* PROBLEM DESCRIPTION:
When you reach the records, transcribe all of them exactly.

[SOURCE DATA Boundary: Start]

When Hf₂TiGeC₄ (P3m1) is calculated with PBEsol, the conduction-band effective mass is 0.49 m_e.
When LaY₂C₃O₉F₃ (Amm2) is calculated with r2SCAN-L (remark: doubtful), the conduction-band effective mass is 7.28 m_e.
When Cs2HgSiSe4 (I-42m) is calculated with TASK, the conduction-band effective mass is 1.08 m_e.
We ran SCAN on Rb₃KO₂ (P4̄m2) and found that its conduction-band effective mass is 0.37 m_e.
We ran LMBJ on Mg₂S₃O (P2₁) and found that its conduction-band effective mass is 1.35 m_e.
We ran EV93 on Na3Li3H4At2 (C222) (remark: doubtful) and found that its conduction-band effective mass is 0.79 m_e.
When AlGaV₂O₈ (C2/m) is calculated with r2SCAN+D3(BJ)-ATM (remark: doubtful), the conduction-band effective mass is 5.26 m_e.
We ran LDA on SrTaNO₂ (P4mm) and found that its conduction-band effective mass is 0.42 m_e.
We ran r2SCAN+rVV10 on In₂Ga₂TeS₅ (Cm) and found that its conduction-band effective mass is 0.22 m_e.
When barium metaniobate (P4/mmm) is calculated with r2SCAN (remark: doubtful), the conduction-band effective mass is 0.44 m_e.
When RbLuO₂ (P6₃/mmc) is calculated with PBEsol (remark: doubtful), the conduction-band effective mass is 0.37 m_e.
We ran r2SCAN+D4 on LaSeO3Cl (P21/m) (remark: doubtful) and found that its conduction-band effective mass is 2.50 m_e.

[SOURCE DATA Boundary: End]

* RESPONSE:
When Hf₂TiGeC₄ (P3m1) is calculated with PBEsol, the conduction-band effective mass is 0.49 m_e.
When LaY₂C₃O₉F₃ (Amm2) is calculated with r2SCAN-L (remark: doubtful), the conduction-band effective mass is 7.28 m_e.
When Cs2HgSiSe4 (I-42m) is calculated with TASK, the conduction-band effective mass is 1.08 m_e.
We ran SCAN on Rb₃KO₂ (P4̄m2) and found that its conduction-band effective mass is 0.37 m_e.
We ran LMBJ on Mg₂S₃O (P2₁) and found that its conduction-band effective mass is 1.35 m_e.
We ran EV93 on Na3Li3H4At2 (C222) (remark: doubtful) and found that its conduction-band effective mass is 0.79 m_e.
When AlGaV₂O₈ (C2/m) is calculated with r2SCAN+D3(BJ)-ATM (remark: doubtful), the conduction-band effective mass is 5.26 m_e.
We ran LDA on SrTaNO₂ (P4mm) and found that its conduction-band effective mass is 0.42 m_e.
We ran r2SCAN+rVV10 on In₂Ga₂TeS₅ (Cm) and found that its conduction-band effective mass is 0.22 m_e.
When barium metaniobate (P4/mmm) is calculated with r2SCAN (remark: doubtful), the conduction-band effective mass is 0.44 m_e.
When RbLuO₂ (P6₃/mmc) is calculated with PBEsol (remark: doubtful), the conduction-band effective mass is 0.37 m_e.
We ran r2SCAN+D4 on LaSeO3Cl (P21/m) (remark: doubtful) and found that its conduction-band effective mass is 2.50 m_e.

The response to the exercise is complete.